## TASK OBJECTIVE
Locate the line that contains "Sr 11.733 9.428 13.145" in the entries below, then repeat it and every following line through the line that contains "O 10.531 17.38 8.081", exactly, and no others.

## TASK INPUTS
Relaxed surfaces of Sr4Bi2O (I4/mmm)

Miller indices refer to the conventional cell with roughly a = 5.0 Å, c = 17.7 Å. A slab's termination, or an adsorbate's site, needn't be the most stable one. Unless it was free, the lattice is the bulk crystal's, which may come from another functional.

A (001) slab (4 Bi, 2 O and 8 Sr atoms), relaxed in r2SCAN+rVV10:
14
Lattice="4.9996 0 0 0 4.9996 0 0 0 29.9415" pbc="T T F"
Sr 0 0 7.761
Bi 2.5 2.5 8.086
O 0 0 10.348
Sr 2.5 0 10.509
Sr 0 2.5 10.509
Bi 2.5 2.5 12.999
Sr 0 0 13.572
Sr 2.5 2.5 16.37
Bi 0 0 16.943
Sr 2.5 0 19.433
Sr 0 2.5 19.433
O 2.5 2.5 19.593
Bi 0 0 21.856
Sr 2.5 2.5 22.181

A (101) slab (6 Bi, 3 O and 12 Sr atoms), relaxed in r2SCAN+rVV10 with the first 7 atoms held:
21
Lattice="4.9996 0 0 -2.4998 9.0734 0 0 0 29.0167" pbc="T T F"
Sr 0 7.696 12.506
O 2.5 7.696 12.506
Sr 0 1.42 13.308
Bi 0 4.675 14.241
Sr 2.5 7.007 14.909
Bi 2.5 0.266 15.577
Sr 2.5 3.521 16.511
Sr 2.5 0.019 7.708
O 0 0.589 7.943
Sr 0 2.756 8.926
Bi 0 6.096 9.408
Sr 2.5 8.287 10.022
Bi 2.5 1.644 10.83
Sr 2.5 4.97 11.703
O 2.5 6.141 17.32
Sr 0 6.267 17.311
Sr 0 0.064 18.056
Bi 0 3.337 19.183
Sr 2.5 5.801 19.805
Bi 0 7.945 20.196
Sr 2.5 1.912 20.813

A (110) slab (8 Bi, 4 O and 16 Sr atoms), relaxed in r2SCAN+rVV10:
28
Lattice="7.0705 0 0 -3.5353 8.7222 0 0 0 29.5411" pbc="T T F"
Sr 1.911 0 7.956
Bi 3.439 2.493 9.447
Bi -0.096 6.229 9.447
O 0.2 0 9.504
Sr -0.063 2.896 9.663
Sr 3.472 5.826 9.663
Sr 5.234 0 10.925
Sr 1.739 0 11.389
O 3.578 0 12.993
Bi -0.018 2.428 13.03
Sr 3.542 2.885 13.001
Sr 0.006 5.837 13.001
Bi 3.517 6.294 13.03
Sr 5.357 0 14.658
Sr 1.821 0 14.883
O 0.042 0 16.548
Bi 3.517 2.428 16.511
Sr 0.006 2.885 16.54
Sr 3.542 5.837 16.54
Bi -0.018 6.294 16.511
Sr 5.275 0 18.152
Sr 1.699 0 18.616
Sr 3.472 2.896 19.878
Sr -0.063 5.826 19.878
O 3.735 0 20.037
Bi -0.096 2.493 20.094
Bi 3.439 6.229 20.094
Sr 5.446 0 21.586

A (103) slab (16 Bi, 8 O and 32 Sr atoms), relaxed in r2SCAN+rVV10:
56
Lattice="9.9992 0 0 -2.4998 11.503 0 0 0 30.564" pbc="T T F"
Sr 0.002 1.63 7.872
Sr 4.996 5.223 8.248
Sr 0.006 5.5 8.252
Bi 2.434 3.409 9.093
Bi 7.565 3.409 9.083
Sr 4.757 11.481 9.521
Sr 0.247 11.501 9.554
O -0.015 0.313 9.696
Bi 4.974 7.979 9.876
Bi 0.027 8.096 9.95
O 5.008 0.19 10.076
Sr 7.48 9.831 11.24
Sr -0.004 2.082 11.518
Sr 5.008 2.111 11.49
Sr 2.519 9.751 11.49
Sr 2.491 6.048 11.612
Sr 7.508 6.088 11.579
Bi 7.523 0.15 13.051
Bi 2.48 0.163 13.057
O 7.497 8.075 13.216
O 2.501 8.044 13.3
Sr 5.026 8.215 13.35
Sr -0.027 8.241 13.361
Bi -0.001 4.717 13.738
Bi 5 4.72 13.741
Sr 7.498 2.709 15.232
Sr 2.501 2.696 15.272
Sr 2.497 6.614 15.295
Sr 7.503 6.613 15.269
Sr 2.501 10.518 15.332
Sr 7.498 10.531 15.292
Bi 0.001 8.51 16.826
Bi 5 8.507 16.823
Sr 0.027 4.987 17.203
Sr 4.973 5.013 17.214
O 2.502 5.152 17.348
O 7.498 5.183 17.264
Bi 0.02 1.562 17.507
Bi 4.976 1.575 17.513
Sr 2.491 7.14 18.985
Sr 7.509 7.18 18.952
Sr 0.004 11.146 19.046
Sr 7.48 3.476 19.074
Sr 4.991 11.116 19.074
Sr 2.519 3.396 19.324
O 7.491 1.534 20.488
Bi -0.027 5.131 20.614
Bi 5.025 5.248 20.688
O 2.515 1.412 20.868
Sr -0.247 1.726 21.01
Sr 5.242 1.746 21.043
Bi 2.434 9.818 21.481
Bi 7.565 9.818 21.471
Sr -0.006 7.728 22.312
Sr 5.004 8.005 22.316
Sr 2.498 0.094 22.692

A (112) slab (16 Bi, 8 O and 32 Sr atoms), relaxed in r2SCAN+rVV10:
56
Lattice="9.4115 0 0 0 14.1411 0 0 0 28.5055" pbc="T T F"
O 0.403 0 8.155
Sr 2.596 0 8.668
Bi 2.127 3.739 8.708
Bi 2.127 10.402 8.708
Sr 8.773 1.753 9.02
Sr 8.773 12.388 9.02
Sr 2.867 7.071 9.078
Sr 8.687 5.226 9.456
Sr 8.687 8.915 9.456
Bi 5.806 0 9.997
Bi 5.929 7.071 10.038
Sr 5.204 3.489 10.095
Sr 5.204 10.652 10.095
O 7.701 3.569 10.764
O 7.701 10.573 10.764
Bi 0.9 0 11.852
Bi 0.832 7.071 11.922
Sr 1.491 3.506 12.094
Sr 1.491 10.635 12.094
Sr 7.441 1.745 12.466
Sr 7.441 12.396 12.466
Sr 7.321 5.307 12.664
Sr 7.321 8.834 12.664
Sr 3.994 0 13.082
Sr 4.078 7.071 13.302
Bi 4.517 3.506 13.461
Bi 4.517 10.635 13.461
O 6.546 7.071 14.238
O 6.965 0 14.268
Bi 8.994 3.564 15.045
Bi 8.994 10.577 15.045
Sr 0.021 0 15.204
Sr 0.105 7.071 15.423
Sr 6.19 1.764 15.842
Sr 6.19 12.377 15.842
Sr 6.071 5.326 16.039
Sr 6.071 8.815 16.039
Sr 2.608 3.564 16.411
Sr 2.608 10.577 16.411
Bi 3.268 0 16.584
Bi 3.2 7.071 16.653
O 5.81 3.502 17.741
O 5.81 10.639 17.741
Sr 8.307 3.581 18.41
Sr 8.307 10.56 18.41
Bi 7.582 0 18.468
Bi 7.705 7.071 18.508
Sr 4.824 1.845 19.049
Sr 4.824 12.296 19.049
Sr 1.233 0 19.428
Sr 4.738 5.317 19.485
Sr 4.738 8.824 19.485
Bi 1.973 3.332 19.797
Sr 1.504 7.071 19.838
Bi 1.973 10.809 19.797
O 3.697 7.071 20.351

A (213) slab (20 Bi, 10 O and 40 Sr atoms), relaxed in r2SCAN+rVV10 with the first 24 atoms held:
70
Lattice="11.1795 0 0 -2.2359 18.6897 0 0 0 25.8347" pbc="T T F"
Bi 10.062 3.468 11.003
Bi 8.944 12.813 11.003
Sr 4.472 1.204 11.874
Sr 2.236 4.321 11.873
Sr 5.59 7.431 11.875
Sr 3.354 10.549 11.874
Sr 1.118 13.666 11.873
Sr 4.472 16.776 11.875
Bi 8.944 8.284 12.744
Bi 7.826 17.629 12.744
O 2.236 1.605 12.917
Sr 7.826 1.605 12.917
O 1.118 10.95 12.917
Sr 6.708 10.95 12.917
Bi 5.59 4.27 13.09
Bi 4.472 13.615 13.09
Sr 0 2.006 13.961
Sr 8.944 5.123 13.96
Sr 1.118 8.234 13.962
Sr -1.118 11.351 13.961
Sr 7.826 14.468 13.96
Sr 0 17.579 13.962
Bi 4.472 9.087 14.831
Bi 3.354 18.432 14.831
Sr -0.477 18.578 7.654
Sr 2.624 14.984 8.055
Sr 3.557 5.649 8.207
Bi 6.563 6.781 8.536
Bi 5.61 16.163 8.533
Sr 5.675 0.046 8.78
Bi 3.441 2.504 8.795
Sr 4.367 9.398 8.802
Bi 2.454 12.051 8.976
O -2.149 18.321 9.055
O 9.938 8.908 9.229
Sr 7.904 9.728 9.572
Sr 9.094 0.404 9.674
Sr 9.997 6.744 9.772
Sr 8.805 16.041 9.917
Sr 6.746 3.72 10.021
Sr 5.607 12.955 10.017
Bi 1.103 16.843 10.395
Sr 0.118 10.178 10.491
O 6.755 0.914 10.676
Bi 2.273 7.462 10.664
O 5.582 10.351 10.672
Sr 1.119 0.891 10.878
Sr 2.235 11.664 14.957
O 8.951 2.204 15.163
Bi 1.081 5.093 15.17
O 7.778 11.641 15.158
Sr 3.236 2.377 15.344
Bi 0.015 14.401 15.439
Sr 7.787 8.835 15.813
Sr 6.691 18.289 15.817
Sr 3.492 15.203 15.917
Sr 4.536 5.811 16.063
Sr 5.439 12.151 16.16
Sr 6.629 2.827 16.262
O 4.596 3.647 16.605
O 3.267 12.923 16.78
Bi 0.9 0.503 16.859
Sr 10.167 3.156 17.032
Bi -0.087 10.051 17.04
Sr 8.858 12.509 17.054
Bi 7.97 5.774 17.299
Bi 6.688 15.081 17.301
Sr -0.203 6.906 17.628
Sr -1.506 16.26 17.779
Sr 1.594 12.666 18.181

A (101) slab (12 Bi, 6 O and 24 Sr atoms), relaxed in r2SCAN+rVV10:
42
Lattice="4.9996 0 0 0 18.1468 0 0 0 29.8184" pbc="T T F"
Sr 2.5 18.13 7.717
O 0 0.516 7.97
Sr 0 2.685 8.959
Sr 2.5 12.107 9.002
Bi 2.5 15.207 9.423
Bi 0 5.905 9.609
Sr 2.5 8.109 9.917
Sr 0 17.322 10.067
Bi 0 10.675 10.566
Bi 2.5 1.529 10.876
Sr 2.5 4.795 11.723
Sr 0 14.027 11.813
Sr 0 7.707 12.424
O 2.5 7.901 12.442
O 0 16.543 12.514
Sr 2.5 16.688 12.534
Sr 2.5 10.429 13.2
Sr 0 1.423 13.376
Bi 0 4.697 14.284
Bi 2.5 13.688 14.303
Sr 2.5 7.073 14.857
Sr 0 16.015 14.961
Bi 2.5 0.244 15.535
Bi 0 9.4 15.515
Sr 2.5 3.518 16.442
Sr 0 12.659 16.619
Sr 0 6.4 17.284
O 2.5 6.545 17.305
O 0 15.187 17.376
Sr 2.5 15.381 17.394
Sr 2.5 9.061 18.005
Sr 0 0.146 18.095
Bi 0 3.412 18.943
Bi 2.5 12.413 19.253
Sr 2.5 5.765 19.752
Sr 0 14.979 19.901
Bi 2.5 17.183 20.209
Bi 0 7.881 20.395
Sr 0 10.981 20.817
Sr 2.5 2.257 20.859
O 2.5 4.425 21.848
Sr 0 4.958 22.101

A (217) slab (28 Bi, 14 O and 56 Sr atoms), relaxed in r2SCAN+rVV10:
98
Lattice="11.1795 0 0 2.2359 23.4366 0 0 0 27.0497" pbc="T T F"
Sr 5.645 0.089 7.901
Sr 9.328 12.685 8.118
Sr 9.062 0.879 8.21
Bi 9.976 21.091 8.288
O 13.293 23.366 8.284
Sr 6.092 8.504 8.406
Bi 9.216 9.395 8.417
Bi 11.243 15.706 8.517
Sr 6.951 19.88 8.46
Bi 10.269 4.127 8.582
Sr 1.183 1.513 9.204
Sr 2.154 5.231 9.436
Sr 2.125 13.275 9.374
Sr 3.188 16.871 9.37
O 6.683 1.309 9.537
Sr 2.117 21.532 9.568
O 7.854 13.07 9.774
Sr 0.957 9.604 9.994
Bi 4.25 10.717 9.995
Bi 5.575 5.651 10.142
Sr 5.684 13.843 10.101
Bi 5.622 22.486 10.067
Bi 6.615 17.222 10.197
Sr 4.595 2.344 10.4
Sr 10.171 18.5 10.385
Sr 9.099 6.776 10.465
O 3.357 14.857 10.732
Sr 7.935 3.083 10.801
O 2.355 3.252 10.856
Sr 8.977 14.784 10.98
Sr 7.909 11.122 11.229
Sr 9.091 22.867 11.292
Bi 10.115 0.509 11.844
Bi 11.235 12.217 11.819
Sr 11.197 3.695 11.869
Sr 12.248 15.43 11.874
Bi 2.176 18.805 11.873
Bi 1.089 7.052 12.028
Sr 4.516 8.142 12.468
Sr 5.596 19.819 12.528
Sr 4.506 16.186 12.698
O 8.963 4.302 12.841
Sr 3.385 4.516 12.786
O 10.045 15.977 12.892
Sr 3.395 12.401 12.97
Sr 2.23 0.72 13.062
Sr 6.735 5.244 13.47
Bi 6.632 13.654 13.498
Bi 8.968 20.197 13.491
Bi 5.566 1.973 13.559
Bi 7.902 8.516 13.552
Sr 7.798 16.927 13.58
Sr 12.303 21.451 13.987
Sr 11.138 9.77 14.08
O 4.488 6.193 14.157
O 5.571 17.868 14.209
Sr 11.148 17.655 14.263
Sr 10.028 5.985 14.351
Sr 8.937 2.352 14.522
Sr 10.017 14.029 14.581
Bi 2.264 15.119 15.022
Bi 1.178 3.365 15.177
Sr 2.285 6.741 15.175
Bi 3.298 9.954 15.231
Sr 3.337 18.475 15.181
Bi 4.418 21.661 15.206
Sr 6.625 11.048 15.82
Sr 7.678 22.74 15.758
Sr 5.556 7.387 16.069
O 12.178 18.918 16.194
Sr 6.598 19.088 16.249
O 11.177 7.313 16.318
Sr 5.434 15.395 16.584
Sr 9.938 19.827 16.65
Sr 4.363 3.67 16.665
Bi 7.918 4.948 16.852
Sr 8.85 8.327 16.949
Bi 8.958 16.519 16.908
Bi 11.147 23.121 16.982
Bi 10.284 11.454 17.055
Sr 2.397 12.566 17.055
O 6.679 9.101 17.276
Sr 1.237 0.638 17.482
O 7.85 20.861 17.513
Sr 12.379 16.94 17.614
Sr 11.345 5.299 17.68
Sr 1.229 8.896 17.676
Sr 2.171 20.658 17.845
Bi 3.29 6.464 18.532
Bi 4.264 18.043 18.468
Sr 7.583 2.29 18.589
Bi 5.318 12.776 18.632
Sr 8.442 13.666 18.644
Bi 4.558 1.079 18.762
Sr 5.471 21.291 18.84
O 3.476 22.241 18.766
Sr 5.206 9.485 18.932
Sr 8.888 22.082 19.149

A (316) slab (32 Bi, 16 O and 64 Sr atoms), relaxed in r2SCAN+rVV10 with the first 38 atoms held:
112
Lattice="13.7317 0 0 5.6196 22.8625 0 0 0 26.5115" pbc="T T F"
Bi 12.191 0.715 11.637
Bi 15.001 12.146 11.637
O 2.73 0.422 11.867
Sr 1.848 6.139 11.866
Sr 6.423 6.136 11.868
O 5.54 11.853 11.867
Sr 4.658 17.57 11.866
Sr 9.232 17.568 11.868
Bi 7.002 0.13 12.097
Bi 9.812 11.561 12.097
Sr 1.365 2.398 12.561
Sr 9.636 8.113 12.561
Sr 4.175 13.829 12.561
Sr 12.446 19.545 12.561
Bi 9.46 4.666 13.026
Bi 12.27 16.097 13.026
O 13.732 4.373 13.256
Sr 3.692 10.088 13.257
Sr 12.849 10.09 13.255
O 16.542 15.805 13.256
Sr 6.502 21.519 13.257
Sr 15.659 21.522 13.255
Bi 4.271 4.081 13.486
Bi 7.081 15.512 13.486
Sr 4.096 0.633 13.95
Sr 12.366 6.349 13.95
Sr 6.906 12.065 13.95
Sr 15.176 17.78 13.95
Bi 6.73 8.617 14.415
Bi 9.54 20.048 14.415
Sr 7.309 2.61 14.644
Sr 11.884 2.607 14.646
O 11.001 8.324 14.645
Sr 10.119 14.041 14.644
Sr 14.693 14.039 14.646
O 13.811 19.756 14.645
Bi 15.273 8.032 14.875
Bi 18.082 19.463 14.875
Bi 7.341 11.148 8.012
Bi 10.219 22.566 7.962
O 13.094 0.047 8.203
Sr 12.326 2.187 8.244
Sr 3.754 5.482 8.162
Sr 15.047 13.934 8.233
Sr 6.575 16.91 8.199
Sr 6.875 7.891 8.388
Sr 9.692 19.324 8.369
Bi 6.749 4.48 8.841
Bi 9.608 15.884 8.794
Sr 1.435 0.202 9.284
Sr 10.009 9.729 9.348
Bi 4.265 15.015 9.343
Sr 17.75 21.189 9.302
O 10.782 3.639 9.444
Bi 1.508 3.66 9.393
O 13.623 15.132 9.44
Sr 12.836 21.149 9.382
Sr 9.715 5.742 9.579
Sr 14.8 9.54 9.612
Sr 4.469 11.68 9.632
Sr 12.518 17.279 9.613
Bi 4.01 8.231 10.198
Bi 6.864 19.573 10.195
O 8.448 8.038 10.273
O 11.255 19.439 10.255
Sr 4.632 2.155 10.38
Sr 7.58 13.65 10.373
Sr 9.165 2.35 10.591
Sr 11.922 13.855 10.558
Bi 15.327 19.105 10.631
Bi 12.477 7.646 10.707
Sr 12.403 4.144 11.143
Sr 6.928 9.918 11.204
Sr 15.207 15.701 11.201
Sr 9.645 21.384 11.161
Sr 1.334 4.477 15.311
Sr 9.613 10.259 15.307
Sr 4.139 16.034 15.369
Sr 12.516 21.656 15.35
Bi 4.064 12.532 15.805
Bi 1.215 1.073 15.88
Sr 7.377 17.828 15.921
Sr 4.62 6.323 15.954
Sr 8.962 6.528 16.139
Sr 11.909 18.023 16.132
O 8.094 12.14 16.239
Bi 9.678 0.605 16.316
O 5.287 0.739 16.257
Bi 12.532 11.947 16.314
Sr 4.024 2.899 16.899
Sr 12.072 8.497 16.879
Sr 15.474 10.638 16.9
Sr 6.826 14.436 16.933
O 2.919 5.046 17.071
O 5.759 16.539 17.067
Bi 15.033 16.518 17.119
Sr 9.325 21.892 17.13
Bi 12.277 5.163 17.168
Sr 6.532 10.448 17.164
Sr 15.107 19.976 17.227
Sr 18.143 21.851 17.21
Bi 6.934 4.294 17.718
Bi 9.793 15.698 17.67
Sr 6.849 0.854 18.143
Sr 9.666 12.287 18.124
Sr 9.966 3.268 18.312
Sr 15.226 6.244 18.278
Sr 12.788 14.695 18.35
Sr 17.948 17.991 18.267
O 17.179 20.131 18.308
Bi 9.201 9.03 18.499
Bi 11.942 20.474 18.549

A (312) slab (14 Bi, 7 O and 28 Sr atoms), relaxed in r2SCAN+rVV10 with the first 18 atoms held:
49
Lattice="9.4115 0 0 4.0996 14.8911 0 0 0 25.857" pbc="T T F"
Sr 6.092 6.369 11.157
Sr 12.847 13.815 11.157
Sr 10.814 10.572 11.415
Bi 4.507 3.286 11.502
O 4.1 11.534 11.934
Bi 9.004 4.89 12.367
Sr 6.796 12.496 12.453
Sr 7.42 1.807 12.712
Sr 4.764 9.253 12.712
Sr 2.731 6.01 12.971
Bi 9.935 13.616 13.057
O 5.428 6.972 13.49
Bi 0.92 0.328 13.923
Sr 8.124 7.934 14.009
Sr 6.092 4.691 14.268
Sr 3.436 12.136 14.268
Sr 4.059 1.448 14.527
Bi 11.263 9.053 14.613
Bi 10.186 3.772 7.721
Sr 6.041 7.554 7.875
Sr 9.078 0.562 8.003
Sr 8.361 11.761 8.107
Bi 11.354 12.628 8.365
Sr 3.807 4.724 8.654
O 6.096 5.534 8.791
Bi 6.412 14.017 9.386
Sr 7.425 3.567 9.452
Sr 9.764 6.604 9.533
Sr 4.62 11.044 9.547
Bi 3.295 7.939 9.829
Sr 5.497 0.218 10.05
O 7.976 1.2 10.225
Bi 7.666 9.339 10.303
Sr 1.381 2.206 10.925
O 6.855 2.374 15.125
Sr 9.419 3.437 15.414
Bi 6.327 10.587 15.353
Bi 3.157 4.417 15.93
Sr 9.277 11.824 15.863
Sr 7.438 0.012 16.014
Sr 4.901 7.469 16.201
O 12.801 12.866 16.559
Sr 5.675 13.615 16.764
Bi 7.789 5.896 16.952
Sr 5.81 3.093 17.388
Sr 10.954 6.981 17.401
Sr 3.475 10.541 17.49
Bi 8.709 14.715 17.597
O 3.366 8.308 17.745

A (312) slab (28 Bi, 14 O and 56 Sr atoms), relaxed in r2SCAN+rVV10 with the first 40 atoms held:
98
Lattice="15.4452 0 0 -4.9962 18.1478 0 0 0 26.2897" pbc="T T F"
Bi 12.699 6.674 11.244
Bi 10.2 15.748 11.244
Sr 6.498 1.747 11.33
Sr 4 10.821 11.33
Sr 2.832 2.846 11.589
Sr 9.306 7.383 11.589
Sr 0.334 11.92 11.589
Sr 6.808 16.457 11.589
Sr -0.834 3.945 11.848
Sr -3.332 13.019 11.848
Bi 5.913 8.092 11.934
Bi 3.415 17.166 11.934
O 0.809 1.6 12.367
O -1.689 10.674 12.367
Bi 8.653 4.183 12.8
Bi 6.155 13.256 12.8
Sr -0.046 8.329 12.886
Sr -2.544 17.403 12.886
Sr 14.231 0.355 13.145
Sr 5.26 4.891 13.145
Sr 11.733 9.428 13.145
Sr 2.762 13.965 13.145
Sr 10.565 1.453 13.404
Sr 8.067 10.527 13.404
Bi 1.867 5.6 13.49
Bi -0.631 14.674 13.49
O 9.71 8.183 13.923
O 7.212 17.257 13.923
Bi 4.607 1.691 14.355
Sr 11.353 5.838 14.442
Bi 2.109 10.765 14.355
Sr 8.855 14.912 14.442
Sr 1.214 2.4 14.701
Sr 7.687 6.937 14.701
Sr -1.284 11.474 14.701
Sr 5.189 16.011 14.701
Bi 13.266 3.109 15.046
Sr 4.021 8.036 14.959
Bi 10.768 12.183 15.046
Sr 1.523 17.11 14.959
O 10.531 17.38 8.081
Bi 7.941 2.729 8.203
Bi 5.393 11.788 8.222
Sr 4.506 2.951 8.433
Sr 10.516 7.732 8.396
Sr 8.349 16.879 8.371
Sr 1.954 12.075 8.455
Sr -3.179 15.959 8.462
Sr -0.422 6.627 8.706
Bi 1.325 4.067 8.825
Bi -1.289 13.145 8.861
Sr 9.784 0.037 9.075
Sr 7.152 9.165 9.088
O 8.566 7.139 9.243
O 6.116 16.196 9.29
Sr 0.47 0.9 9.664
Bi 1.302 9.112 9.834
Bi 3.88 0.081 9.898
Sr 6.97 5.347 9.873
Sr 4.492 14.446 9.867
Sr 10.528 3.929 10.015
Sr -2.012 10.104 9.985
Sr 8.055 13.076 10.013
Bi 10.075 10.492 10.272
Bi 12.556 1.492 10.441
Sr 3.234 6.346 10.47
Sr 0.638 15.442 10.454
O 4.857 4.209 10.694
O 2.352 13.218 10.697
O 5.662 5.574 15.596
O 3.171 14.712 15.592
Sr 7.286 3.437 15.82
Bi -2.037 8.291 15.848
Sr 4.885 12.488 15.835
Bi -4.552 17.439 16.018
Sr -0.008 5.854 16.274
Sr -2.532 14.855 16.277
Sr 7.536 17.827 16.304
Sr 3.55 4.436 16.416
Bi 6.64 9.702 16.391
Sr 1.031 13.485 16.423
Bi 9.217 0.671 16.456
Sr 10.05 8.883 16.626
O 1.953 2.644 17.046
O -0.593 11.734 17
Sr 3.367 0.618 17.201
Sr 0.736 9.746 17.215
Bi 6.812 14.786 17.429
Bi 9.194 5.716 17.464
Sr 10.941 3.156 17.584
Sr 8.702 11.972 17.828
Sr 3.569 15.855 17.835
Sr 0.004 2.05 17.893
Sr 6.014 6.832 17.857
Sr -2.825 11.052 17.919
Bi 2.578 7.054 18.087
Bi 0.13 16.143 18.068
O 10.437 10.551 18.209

## THE COMPLETED TASK
Sr 11.733 9.428 13.145
Sr 2.762 13.965 13.145
Sr 10.565 1.453 13.404
Sr 8.067 10.527 13.404
Bi 1.867 5.6 13.49
Bi -0.631 14.674 13.49
O 9.71 8.183 13.923
O 7.212 17.257 13.923
Bi 4.607 1.691 14.355
Sr 11.353 5.838 14.442
Bi 2.109 10.765 14.355
Sr 8.855 14.912 14.442
Sr 1.214 2.4 14.701
Sr 7.687 6.937 14.701
Sr -1.284 11.474 14.701
Sr 5.189 16.011 14.701
Bi 13.266 3.109 15.046
Sr 4.021 8.036 14.959
Bi 10.768 12.183 15.046
Sr 1.523 17.11 14.959
O 10.531 17.38 8.081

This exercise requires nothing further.